Filter the entries, keeping every line with the word "field".

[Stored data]
--- START ---
First-principles data

Within r²SCAN+rVV10, a surface N atom (bonded to 2 Si, and to Ga of the adsorbate; 1.4 Å below the adsorbate-free surface's top heavy atom) beside the adsorbed product of the step N-H* + GaEt3 → N-GaEt2* + C2H6 on (0001) surface of β-Si$_{3}$N$_{4}$ with NH$_{2}$ and NH coverages of 6.0 and 6.0 nm⁻² (coverage 0.67 × 10¹⁴ cm⁻²) (remark: the product may have lower forms) is found to have a smallest bond length d(N–Si) of 1.71 Å, a N-Si bond length (max) of 1.72 Å and a distance from surface N to the bonded Ga atom of the adsorbate of 1.98 Å.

DFT results

With rVV10, we obtain for HfS$_2$ (Fd$\bar{3}$m) an energy relative to the 1T phase of 9.82 meV/atom. With SevenNet-0 (machine-learned potential), we obtain for MoCu$_2$Al (P6$_3$/mmc) a formation enthalpy of 0.1 eV atom⁻¹.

Calculated properties

Fe4Ni3 [#160] | EAM (force field) (remark: without LO-TO splitting) | highest zone-center phonon 444 cm-1
MgPd3Au3 [#176] | PBEsol (remark: without LO-TO splitting) | highest zone-center phonon 260 cm-1
Cs5HF4 [#87] | PET-MAD-S 1.6 (machine-learned potential) (remark: without LO-TO splitting) | highest zone-center phonon 537 cm-1
HfWO4 [I41md] | PBEsol (remark: without LO-TO splitting) | highest zone-center phonon 725 cm-1
SrSnF6 [#225] | PBEsol (remark: without LO-TO splitting) | highest zone-center phonon 597 cm-1
Cd2Zn3S4Se [I-4m2] | Stillinger-Weber (force field) (remark: without LO-TO splitting) | highest zone-center phonon 448 cm-1
Ba2IrNiZn6 [#166] | PBEsol (remark: without LO-TO splitting) | highest zone-center phonon 309 cm-1
BaPd2Ge [R-3m] | PBEsol (remark: without LO-TO splitting) | highest zone-center phonon 205 cm-1
La4N2SSe2 [#12] | PBEsol (remark: without LO-TO splitting) | highest zone-center phonon 559 cm-1
Sn2SiGe3 [#119] | PET-OMat-S (machine-learned potential) (remark: without LO-TO splitting) | highest zone-center phonon 340 cm-1
Ti5Co [#194] | PBEsol (remark: without LO-TO splitting) | highest zone-center phonon 351 cm-1
WCo4Al [P-3m1] | EAM (force field) (remark: without LO-TO splitting) | highest zone-center phonon 405 cm-1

Calculated properties

Crystal & Space group & Case & Functional & Thin-film refractive index (n) at λ = 1266 nm & Optical constant k of the film at 1266 nm \\
\hline
monoclinic TiMoP₃O₁₂ & Cc & gap: HSE06, wavelength: 1266, pitch: 570, height: 632 & r2SCAN with the gap of HSE06, with independent particles & 1.94 & 0.00 \\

Calculated properties

* Sc2Ge2S5 in P-3m1, sheet, 1 layer: DFT (LDA) E_form -1.26 eV atom⁻¹
* CaN2 in #139: DFT-PBEsol atomic volume 12.4 Å³ per atom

Computed values

NbInO<sub>4</sub> (C2/m), N-on-O substitution (N<sub>O</sub>), 4i site at (0.25, 0, 0.65), under the growth conditions most favorable for the defect by r²SCAN with HSE06 band edges -> E<sub>form</sub> (E<sub>F</sub> at midgap) 2.31 eV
When As2Te2S (R-3m) is calculated with r²SCAN+rVV10, the G is 23 GPa and the modulus of elasticity in tension is 58 GPa.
--- END ---
_TASK RESULT_
Fe4Ni3 [#160] | EAM (force field) (remark: without LO-TO splitting) | highest zone-center phonon 444 cm-1
Cd2Zn3S4Se [I-4m2] | Stillinger-Weber (force field) (remark: without LO-TO splitting) | highest zone-center phonon 448 cm-1
WCo4Al [P-3m1] | EAM (force field) (remark: without LO-TO splitting) | highest zone-center phonon 405 cm-1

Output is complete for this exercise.